YOUR INSTRUCTIONS. Reproduce every entry word for word.

(Data entries)

[Start of section]

Computed values

## Rb$_2$NiOs$_3$O$_{12}$ (C2, monoclinic)
DFT (r2SCAN) results
Os–O nearest-neighbor distance: 1.78 Å
Ni–O nearest-neighbor distance: 1.95 Å
Rb–O nearest-neighbor distance: 3.01 Å

## Tl$_2$CdP$_2$O$_7$ (C2/c, monoclinic)
DFT (r2SCAN) results
P–O nearest-neighbor distance: 1.51 Å
Cd–O nearest-neighbor distance: 2.28 Å
Tl–O nearest-neighbor distance: 2.72 Å

## CsK4Hg3F12 (Im-3)
DFT (r2SCAN) results
Hg–F nearest-neighbor distance: 2.14 Å
K–F nearest-neighbor distance: 2.58 Å
Cs–F nearest-neighbor distance: 3.38 Å

## C$_7$H$_4$CuNS$_2$ (I$\bar{4}$, tetragonal)
r2SCAN+rVV10 results
H–C nearest-neighbor distance: 1.08 Å
N–C nearest-neighbor distance: 1.32 Å
first-neighbor distance r(C–C): 1.38 Å
C–S nearest-neighbor distance: 1.74 Å
N–Cu nearest-neighbor distance: 1.98 Å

Computed values

1. tetragonal VNi14Cu (P4/mmm): r2SCAN+SOC V orbital moment for magnetization along the c axis -0.012 Bohr magnetons, Cu orbital moment for magnetization along the c axis -0.002 Bohr magnetons, m_orb(V) for M ∥ a -0.010 Bohr magnetons, m_orb(Cu) for M ∥ a 0.003 Bohr magnetons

{"formula": "WZ AlAs", "case": "+2% uniaxial strain along [0001], other dimensions held", "xc": "DFT (PBEsol)", "harmonic average of the effective mass of holes over crystal directions [m₀]": 0.264, "energy relative to the unstrained structure [meV/atom]": 4.017, "σ_uniaxial (tensile > 0) [GPa]": 2.832}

[End of section]

YOUR RESPONSE.
Computed values

## Rb$_2$NiOs$_3$O$_{12}$ (C2, monoclinic)
DFT (r2SCAN) results
Os–O nearest-neighbor distance: 1.78 Å
Ni–O nearest-neighbor distance: 1.95 Å
Rb–O nearest-neighbor distance: 3.01 Å

## Tl$_2$CdP$_2$O$_7$ (C2/c, monoclinic)
DFT (r2SCAN) results
P–O nearest-neighbor distance: 1.51 Å
Cd–O nearest-neighbor distance: 2.28 Å
Tl–O nearest-neighbor distance: 2.72 Å

## CsK4Hg3F12 (Im-3)
DFT (r2SCAN) results
Hg–F nearest-neighbor distance: 2.14 Å
K–F nearest-neighbor distance: 2.58 Å
Cs–F nearest-neighbor distance: 3.38 Å

## C$_7$H$_4$CuNS$_2$ (I$\bar{4}$, tetragonal)
r2SCAN+rVV10 results
H–C nearest-neighbor distance: 1.08 Å
N–C nearest-neighbor distance: 1.32 Å
first-neighbor distance r(C–C): 1.38 Å
C–S nearest-neighbor distance: 1.74 Å
N–Cu nearest-neighbor distance: 1.98 Å

Computed values

1. tetragonal VNi14Cu (P4/mmm): r2SCAN+SOC V orbital moment for magnetization along the c axis -0.012 Bohr magnetons, Cu orbital moment for magnetization along the c axis -0.002 Bohr magnetons, m_orb(V) for M ∥ a -0.010 Bohr magnetons, m_orb(Cu) for M ∥ a 0.003 Bohr magnetons

{"formula": "WZ AlAs", "case": "+2% uniaxial strain along [0001], other dimensions held", "xc": "DFT (PBEsol)", "harmonic average of the effective mass of holes over crystal directions [m₀]": 0.264, "energy relative to the unstrained structure [meV/atom]": 4.017, "σ_uniaxial (tensile > 0) [GPa]": 2.832}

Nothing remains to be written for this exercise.